> BRIEF: From the records below, output exactly the lines running from the line containing "Mg 3.029 2.974 8.477" through the line containing "K 3.027 5.861 22.228", and no others.

> Saved entries:
-*-*-
Relaxed structures: Pm-3m KMgF3(100) on I-4 ZnIn2Se4(100)

4 cells of KMgF3(100) on 1 of ZnIn2Se4(100), with [011] along [010]; the film is strained by +3.4% and +2.1% in the plane and −1.2% along its normal. The learned potential PET-MAD placed the film on the substrate, for up to three pairs of terminations. DFT then relaxed up to 6 Å on each side of the interface, with the rest of the substrate held and the rest of the film rigid, and the same atoms of each slab alone.

The interface (60 F, 16 In, 20 K, 20 Mg, 32 Se and 8 Zn atoms), relaxed in r2SCAN+rVV10:
156
Lattice="5.7044 0 0 0 11.5475 0 0 0 57.6" pbc="T T F"
Se 1.536 7.035 7.022
Se 4.326 10.201 6.973
In 0.022 8.534 8.338
Zn 2.514 6.176 8.931
In 3.219 11.057 9.021
Se 1.354 4.264 9.897
Se 4.468 1.53 10.018
Se 4.177 7.357 10.17
Se 1.326 9.952 10.268
In 2.836 2.9 11.538
In 5.69 5.774 11.541
Zn 0.011 0.024 11.554
Se 4.202 10.03 12.768
Se 1.624 7.292 12.89
Se 1.229 1.518 13.042
Se 4.354 4.256 13.163
In 2.852 0 14.392
Zn 2.852 5.774 14.392
In 0 8.661 14.392
Se 1.35 4.256 15.62
Se 4.476 1.518 15.742
Se 4.081 7.292 15.894
Se 1.502 10.03 16.015
Zn 0 0 17.244
In 2.852 2.887 17.244
In 0 5.774 17.244
Se 4.202 10.03 18.473
Se 1.624 7.292 18.594
Se 1.229 1.518 18.746
Se 4.354 4.256 18.867
In 2.852 0 20.096
Zn 2.852 5.774 20.096
In 0 8.661 20.096
Se 1.35 4.256 21.325
Se 4.476 1.518 21.446
Se 4.081 7.292 21.598
Se 1.502 10.03 21.72
Zn 0 0 22.948
In 2.852 2.887 22.948
In 0 5.774 22.948
Se 4.202 10.03 24.177
Se 1.624 7.292 24.298
Se 1.232 1.503 24.449
Se 4.353 4.275 24.574
Zn 2.841 5.809 25.799
In 0.011 8.67 25.8
In 2.871 11.543 25.807
Se 1.551 4.172 27.084
Se 4.368 1.606 27.16
Se 4.105 7.302 27.337
Se 1.493 10.033 27.447
In 5.363 5.272 28.323
Zn 0.324 0.414 28.378
In 2.829 2.746 29.045
Se 1.311 1.218 30.314
Se 4.276 4.383 30.371
F 3.025 2.987 32.934
F 0.132 0.029 32.969
F 0.182 5.915 32.952
F 3.025 8.75 32.97
K 3.042 0.068 33.058
K 0.182 2.973 33.059
K 2.995 5.919 33.091
K 0.169 8.765 33.077
Mg 0.169 0.089 34.907
F 1.599 1.532 34.913
F 4.451 1.539 34.926
Mg 3.025 2.982 34.887
F 1.595 4.426 34.922
F 4.446 4.429 34.918
Mg 0.166 5.871 34.9
F 4.445 7.313 34.946
Mg 3.021 8.758 34.916
F 1.598 10.198 34.945
F 1.591 7.317 34.95
F 4.447 10.192 34.96
F 0.173 0.103 36.877
K 3.022 0.098 36.887
K 0.171 2.982 36.881
F 3.021 2.981 36.867
F 0.169 5.859 36.874
K 3.021 5.864 36.889
K 0.17 8.753 36.894
F 3.02 8.752 36.882
Mg 0.17 0.094 38.833
F 1.596 1.537 38.833
F 4.448 1.537 38.833
Mg 3.022 2.981 38.833
F 1.596 4.424 38.833
F 4.448 4.424 38.833
Mg 0.17 5.868 38.833
F 1.596 7.311 38.833
F 4.448 7.311 38.833
Mg 3.022 8.755 38.833
F 1.596 10.198 38.833
F 4.448 10.198 38.833
F 0.17 0.094 40.784
K 3.022 0.094 40.784
K 0.17 2.981 40.784
F 3.022 2.981 40.784
F 0.17 5.868 40.784
K 3.022 5.868 40.784
K 0.17 8.755 40.784
F 3.022 8.755 40.784
Mg 0.17 0.094 42.734
F 1.596 1.537 42.734
F 4.448 1.537 42.734
Mg 3.022 2.981 42.734
F 1.596 4.424 42.734
F 4.448 4.424 42.734
Mg 0.17 5.868 42.734
F 1.596 7.311 42.734
F 4.448 7.311 42.734
Mg 3.022 8.755 42.734
F 1.596 10.198 42.734
F 4.448 10.198 42.734
F 0.17 0.094 44.685
K 3.022 0.094 44.685
K 0.17 2.981 44.685
F 3.022 2.981 44.685
F 0.17 5.868 44.685
K 3.022 5.868 44.685
K 0.17 8.755 44.685
F 3.022 8.755 44.685
Mg 0.173 0.094 46.638
F 1.595 1.538 46.646
F 4.446 1.534 46.648
Mg 3.025 2.981 46.638
F 1.594 4.421 46.648
F 4.447 4.425 46.646
Mg 0.173 5.868 46.638
F 1.595 7.312 46.646
F 4.446 7.307 46.648
Mg 3.025 8.755 46.638
F 1.594 10.194 46.648
F 4.447 10.199 46.646
F 0.17 0.095 48.593
F 3.022 2.982 48.593
F 0.17 5.869 48.593
F 3.022 8.756 48.593
K 3.02 0.094 48.654
K 0.168 2.981 48.654
K 3.02 5.868 48.654
K 0.168 8.755 48.654
Mg 0.169 0.095 50.512
Mg 3.021 2.982 50.512
Mg 0.169 5.869 50.512
Mg 3.021 8.755 50.512
F 1.594 1.539 50.614
F 4.444 1.536 50.615
F 1.591 4.423 50.615
F 4.446 4.426 50.614
F 1.594 7.313 50.614
F 4.444 7.31 50.615
F 1.591 10.197 50.615
F 4.446 10.2 50.614

The strained slab of Pm-3m KMgF3(100) alone (60 F, 20 K and 20 Mg atoms), relaxed in r2SCAN+rVV10:
100
Lattice="5.7044 0 0 0 11.5475 0 0 0 30.72" pbc="T T F"
F 0.176 0.088 6.534
F 3.028 2.974 6.534
F 0.176 5.861 6.534
F 3.028 8.748 6.534
K 3.03 0.088 6.641
K 0.177 2.975 6.641
K 3.03 5.862 6.641
K 0.177 8.749 6.641
Mg 0.177 0.087 8.477
F 1.603 1.53 8.507
F 4.455 1.53 8.507
Mg 3.029 2.974 8.477
F 1.603 4.417 8.507
F 4.455 4.417 8.507
Mg 0.177 5.861 8.477
F 1.603 7.304 8.507
F 4.455 7.304 8.507
Mg 3.029 8.748 8.477
F 1.603 10.191 8.507
F 4.455 10.191 8.507
F 0.177 0.087 10.449
F 3.029 2.974 10.449
F 0.177 5.861 10.449
F 3.029 8.748 10.449
K 3.029 0.088 10.466
K 0.177 2.974 10.466
K 3.029 5.861 10.466
K 0.177 8.748 10.466
Mg 0.177 0.087 12.408
F 1.603 1.53 12.408
F 4.455 1.53 12.408
Mg 3.029 2.974 12.408
F 1.603 4.417 12.408
F 4.455 4.417 12.408
Mg 0.177 5.861 12.408
F 1.603 7.304 12.408
F 4.455 7.304 12.408
Mg 3.029 8.747 12.408
F 1.603 10.191 12.408
F 4.455 10.191 12.408
F 0.177 0.087 14.359
K 3.029 0.087 14.359
K 0.177 2.974 14.359
F 3.029 2.974 14.359
F 0.177 5.861 14.359
K 3.029 5.861 14.359
K 0.177 8.747 14.359
F 3.029 8.747 14.359
Mg 0.177 0.087 16.309
F 1.603 1.53 16.309
F 4.455 1.53 16.309
Mg 3.029 2.974 16.309
F 1.603 4.417 16.309
F 4.455 4.417 16.309
Mg 0.177 5.861 16.309
F 1.603 7.304 16.309
F 4.455 7.304 16.309
Mg 3.029 8.747 16.309
F 1.603 10.191 16.309
F 4.455 10.191 16.309
F 0.177 0.087 18.26
K 3.029 0.087 18.26
K 0.177 2.974 18.26
F 3.029 2.974 18.26
F 0.177 5.861 18.26
K 3.029 5.861 18.26
K 0.177 8.747 18.26
F 3.029 8.747 18.26
Mg 0.18 0.087 20.212
F 1.602 1.531 20.221
F 4.454 1.527 20.223
Mg 3.033 2.974 20.212
F 1.601 4.414 20.223
F 4.454 4.418 20.221
Mg 0.18 5.861 20.212
F 1.602 7.305 20.221
F 4.454 7.3 20.223
Mg 3.033 8.748 20.212
F 1.601 10.187 20.223
F 4.454 10.192 20.221
F 0.177 0.088 22.168
K 3.027 0.087 22.228
K 0.175 2.974 22.228
F 3.03 2.975 22.168
F 0.177 5.862 22.168
K 3.027 5.861 22.228
K 0.175 8.747 22.228
F 3.03 8.748 22.168
Mg 0.176 0.088 24.087
Mg 3.028 2.975 24.087
Mg 0.176 5.861 24.087
Mg 3.028 8.748 24.087
F 1.601 1.532 24.189
F 4.451 1.529 24.189
F 1.599 4.416 24.189
F 4.453 4.419 24.189
F 1.601 7.306 24.189
F 4.451 7.303 24.189
F 1.599 10.189 24.189
F 4.453 10.193 24.189

The interface (60 F, 16 In, 20 K, 20 Mg, 32 Se and 8 Zn atoms), relaxed in r2SCAN+rVV10:
156
Lattice="5.7044 0 0 0 11.5475 0 0 0 57.6" pbc="T T F"
Se 1.536 7.035 7.05
Se 4.326 10.201 7.001
In 0.022 8.534 8.365
Zn 2.514 6.176 8.959
In 3.219 11.057 9.049
Se 1.354 4.264 9.925
Se 4.468 1.53 10.046
Se 4.177 7.357 10.197
Se 1.326 9.952 10.296
Zn 0.011 0.024 11.582
In 2.836 2.9 11.566
In 5.69 5.774 11.569
Se 4.202 10.03 12.796
Se 1.624 7.292 12.917
Se 1.229 1.518 13.069
Se 4.354 4.256 13.191
In 2.852 0 14.42
Zn 2.852 5.774 14.42
In 0 8.661 14.42
Se 1.35 4.256 15.648
Se 4.476 1.518 15.77
Se 4.081 7.292 15.922
Se 1.502 10.03 16.043
Zn 0 0 17.272
In 2.852 2.887 17.272
In 0 5.774 17.272
Se 4.202 10.03 18.5
Se 1.624 7.292 18.622
Se 1.229 1.518 18.774
Se 4.354 4.256 18.895
In 2.852 0 20.124
Zn 2.852 5.774 20.124
In 0 8.661 20.124
Se 1.35 4.256 21.353
Se 4.476 1.518 21.474
Se 4.081 7.292 21.626
Se 1.502 10.03 21.747
Zn 0 0 22.976
In 2.852 2.887 22.976
In 0 5.774 22.976
Se 4.202 10.03 24.205
Se 1.624 7.292 24.326
Se 1.217 1.507 24.471
Se 4.347 4.274 24.598
Zn 2.835 5.811 25.837
In 0 8.656 25.827
In 2.849 11.539 25.82
Se 1.516 4.151 27.053
Se 4.335 1.575 27.208
Se 4.118 7.293 27.36
Se 1.503 10.016 27.477
Zn 0.326 0.359 28.391
In 5.392 5.255 28.362
In 2.825 2.768 29.058
Se 1.014 1.536 30.26
Se 3.94 4.702 30.305
F 3.183 2.568 32.92
F 0.335 5.472 32.941
F 0.314 8.337 32.919
F 3.17 8.334 32.934
F 3.187 11.204 32.946
Mg 1.76 1.1 33.028
F 3.16 5.472 33.038
F 0.31 11.202 32.98
F 0.332 2.573 33.068
Mg 4.625 4.002 33.052
Mg 1.743 6.911 33.081
Mg 4.595 9.773 33.07
K 4.605 1.123 34.908
K 1.756 3.998 34.917
K 4.595 6.891 34.93
K 1.744 9.793 34.921
F 1.782 1.099 34.962
F 4.594 4.026 34.976
F 1.724 6.933 34.989
F 4.592 9.755 34.981
Mg 1.751 1.121 36.926
F 0.324 2.565 36.911
F 3.174 2.567 36.92
Mg 4.599 4.011 36.931
F 0.319 5.455 36.923
F 3.17 5.457 36.92
Mg 1.743 6.901 36.941
F 0.317 8.343 36.934
F 3.17 8.341 36.929
Mg 4.597 9.782 36.938
F 0.32 11.227 36.912
F 3.175 11.224 36.925
F 1.746 1.124 38.886
K 4.598 1.124 38.886
K 1.746 4.011 38.886
F 4.598 4.011 38.886
F 1.746 6.897 38.886
K 4.598 6.897 38.886
K 1.746 9.784 38.886
F 4.598 9.784 38.886
Mg 1.746 1.124 40.837
F 0.32 2.567 40.837
F 3.172 2.567 40.837
Mg 4.598 4.011 40.837
F 0.32 5.454 40.837
F 3.172 5.454 40.837
Mg 1.746 6.897 40.837
F 0.32 8.341 40.837
F 3.172 8.341 40.837
Mg 4.598 9.784 40.837
F 0.32 11.228 40.837
F 3.172 11.228 40.837
F 1.746 1.124 42.788
K 4.598 1.124 42.788
K 1.746 4.011 42.788
F 4.598 4.011 42.788
F 1.746 6.897 42.788
K 4.598 6.897 42.788
K 1.746 9.784 42.788
F 4.598 9.784 42.788
Mg 1.746 1.124 44.738
F 0.32 2.567 44.738
F 3.172 2.567 44.738
Mg 4.598 4.011 44.738
F 0.32 5.454 44.738
F 3.172 5.454 44.738
Mg 1.746 6.897 44.738
F 0.32 8.341 44.738
F 3.172 8.341 44.738
Mg 4.598 9.784 44.738
F 0.32 11.228 44.738
F 3.172 11.228 44.738
F 1.745 1.125 46.698
K 4.596 1.122 46.678
K 1.744 4.009 46.678
F 4.598 4.012 46.698
F 1.745 6.899 46.698
K 4.596 6.896 46.678
K 1.744 9.783 46.678
F 4.598 9.786 46.698
F 0.321 2.569 48.644
F 3.174 2.568 48.643
F 0.322 5.455 48.643
F 3.174 5.456 48.644
F 0.321 8.342 48.644
F 3.174 8.342 48.643
F 0.322 11.229 48.643
F 3.174 11.229 48.644
Mg 1.745 1.125 48.665
Mg 4.597 4.011 48.665
Mg 1.745 6.898 48.665
Mg 4.597 9.785 48.665
K 4.6 1.127 50.505
K 1.748 4.014 50.505
K 4.6 6.9 50.505
K 1.748 9.787 50.505
F 1.744 1.126 50.614
F 4.596 4.013 50.614
F 1.744 6.9 50.614
F 4.596 9.787 50.614

The strained slab of Pm-3m KMgF3(100) alone (60 F, 20 K and 20 Mg atoms), relaxed in r2SCAN+rVV10:
100
Lattice="5.7044 0 0 0 11.5475 0 0 0 30.72" pbc="T T F"
F 0.308 2.576 6.528
F 3.162 2.578 6.531
F 0.314 5.463 6.534
F 3.165 5.464 6.532
F 0.308 8.348 6.53
F 3.161 8.352 6.532
F 0.309 11.238 6.532
F 3.16 11.236 6.529
Mg 1.736 1.133 6.635
Mg 4.591 4.02 6.635
Mg 1.736 6.906 6.636
Mg 4.588 9.794 6.636
K 4.587 1.137 8.488
K 1.741 4.024 8.488
K 4.589 6.907 8.492
K 1.739 9.796 8.488
F 1.737 1.133 8.554
F 4.588 4.017 8.554
F 1.734 6.906 8.554
F 4.587 9.794 8.555
Mg 1.735 1.133 10.511
F 0.31 2.574 10.502
F 3.162 2.575 10.503
Mg 4.588 4.018 10.511
F 0.309 5.462 10.502
F 3.161 5.46 10.501
Mg 1.736 6.905 10.511
F 0.31 8.348 10.501
F 3.163 8.348 10.502
Mg 4.589 9.793 10.511
F 0.308 11.237 10.502
F 3.16 11.234 10.502
F 1.735 1.131 12.464
K 4.588 1.131 12.464
K 1.735 4.018 12.464
F 4.588 4.018 12.464
F 1.735 6.905 12.464
K 4.588 6.905 12.464
K 1.735 9.791 12.464
F 4.588 9.791 12.464
Mg 1.735 1.131 14.414
F 0.309 2.574 14.414
F 3.161 2.574 14.414
Mg 4.588 4.018 14.414
F 0.309 5.461 14.414
F 3.161 5.461 14.414
Mg 1.735 6.905 14.414
F 0.309 8.348 14.414
F 3.161 8.348 14.414
Mg 4.588 9.791 14.414
F 0.309 11.235 14.414
F 3.161 11.235 14.414
F 1.735 1.131 16.365
K 4.588 1.131 16.365
K 1.735 4.018 16.365
F 4.588 4.018 16.365
F 1.735 6.905 16.365
K 4.588 6.905 16.365
K 1.735 9.791 16.365
F 4.588 9.791 16.365
Mg 1.735 1.131 18.316
F 0.309 2.574 18.316
F 3.161 2.574 18.316
Mg 4.588 4.018 18.316
F 0.309 5.461 18.316
F 3.161 5.461 18.316
Mg 1.735 6.905 18.316
F 0.309 8.348 18.316
F 3.161 8.348 18.316
Mg 4.588 9.791 18.316
F 0.309 11.235 18.316
F 3.161 11.235 18.316
F 1.735 1.132 20.275
K 4.585 1.129 20.256
K 1.733 4.016 20.256
F 4.587 4.019 20.275
F 1.735 6.906 20.275
K 4.585 6.903 20.256
K 1.733 9.79 20.256
F 4.587 9.793 20.275
Mg 1.734 1.132 22.242
F 0.31 2.576 22.221
F 3.163 2.575 22.221
Mg 4.587 4.019 22.242
F 0.311 5.462 22.221
F 3.163 5.463 22.221
Mg 1.734 6.905 22.242
F 0.31 8.35 22.221
F 3.163 8.349 22.221
Mg 4.587 9.792 22.242
F 0.311 11.236 22.221
F 3.163 11.236 22.221
K 4.59 1.134 24.082
K 1.737 4.021 24.082
K 4.59 6.908 24.082
K 1.737 9.794 24.082
F 1.733 1.133 24.192
F 4.586 4.02 24.192
F 1.733 6.907 24.192
F 4.586 9.794 24.192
-*-*-
> RESULT OF THE EXERCISE:
Mg 3.029 2.974 8.477
F 1.603 4.417 8.507
F 4.455 4.417 8.507
Mg 0.177 5.861 8.477
F 1.603 7.304 8.507
F 4.455 7.304 8.507
Mg 3.029 8.748 8.477
F 1.603 10.191 8.507
F 4.455 10.191 8.507
F 0.177 0.087 10.449
F 3.029 2.974 10.449
F 0.177 5.861 10.449
F 3.029 8.748 10.449
K 3.029 0.088 10.466
K 0.177 2.974 10.466
K 3.029 5.861 10.466
K 0.177 8.748 10.466
Mg 0.177 0.087 12.408
F 1.603 1.53 12.408
F 4.455 1.53 12.408
Mg 3.029 2.974 12.408
F 1.603 4.417 12.408
F 4.455 4.417 12.408
Mg 0.177 5.861 12.408
F 1.603 7.304 12.408
F 4.455 7.304 12.408
Mg 3.029 8.747 12.408
F 1.603 10.191 12.408
F 4.455 10.191 12.408
F 0.177 0.087 14.359
K 3.029 0.087 14.359
K 0.177 2.974 14.359
F 3.029 2.974 14.359
F 0.177 5.861 14.359
K 3.029 5.861 14.359
K 0.177 8.747 14.359
F 3.029 8.747 14.359
Mg 0.177 0.087 16.309
F 1.603 1.53 16.309
F 4.455 1.53 16.309
Mg 3.029 2.974 16.309
F 1.603 4.417 16.309
F 4.455 4.417 16.309
Mg 0.177 5.861 16.309
F 1.603 7.304 16.309
F 4.455 7.304 16.309
Mg 3.029 8.747 16.309
F 1.603 10.191 16.309
F 4.455 10.191 16.309
F 0.177 0.087 18.26
K 3.029 0.087 18.26
K 0.177 2.974 18.26
F 3.029 2.974 18.26
F 0.177 5.861 18.26
K 3.029 5.861 18.26
K 0.177 8.747 18.26
F 3.029 8.747 18.26
Mg 0.18 0.087 20.212
F 1.602 1.531 20.221
F 4.454 1.527 20.223
Mg 3.033 2.974 20.212
F 1.601 4.414 20.223
F 4.454 4.418 20.221
Mg 0.18 5.861 20.212
F 1.602 7.305 20.221
F 4.454 7.3 20.223
Mg 3.033 8.748 20.212
F 1.601 10.187 20.223
F 4.454 10.192 20.221
F 0.177 0.088 22.168
K 3.027 0.087 22.228
K 0.175 2.974 22.228
F 3.03 2.975 22.168
F 0.177 5.862 22.168
K 3.027 5.861 22.228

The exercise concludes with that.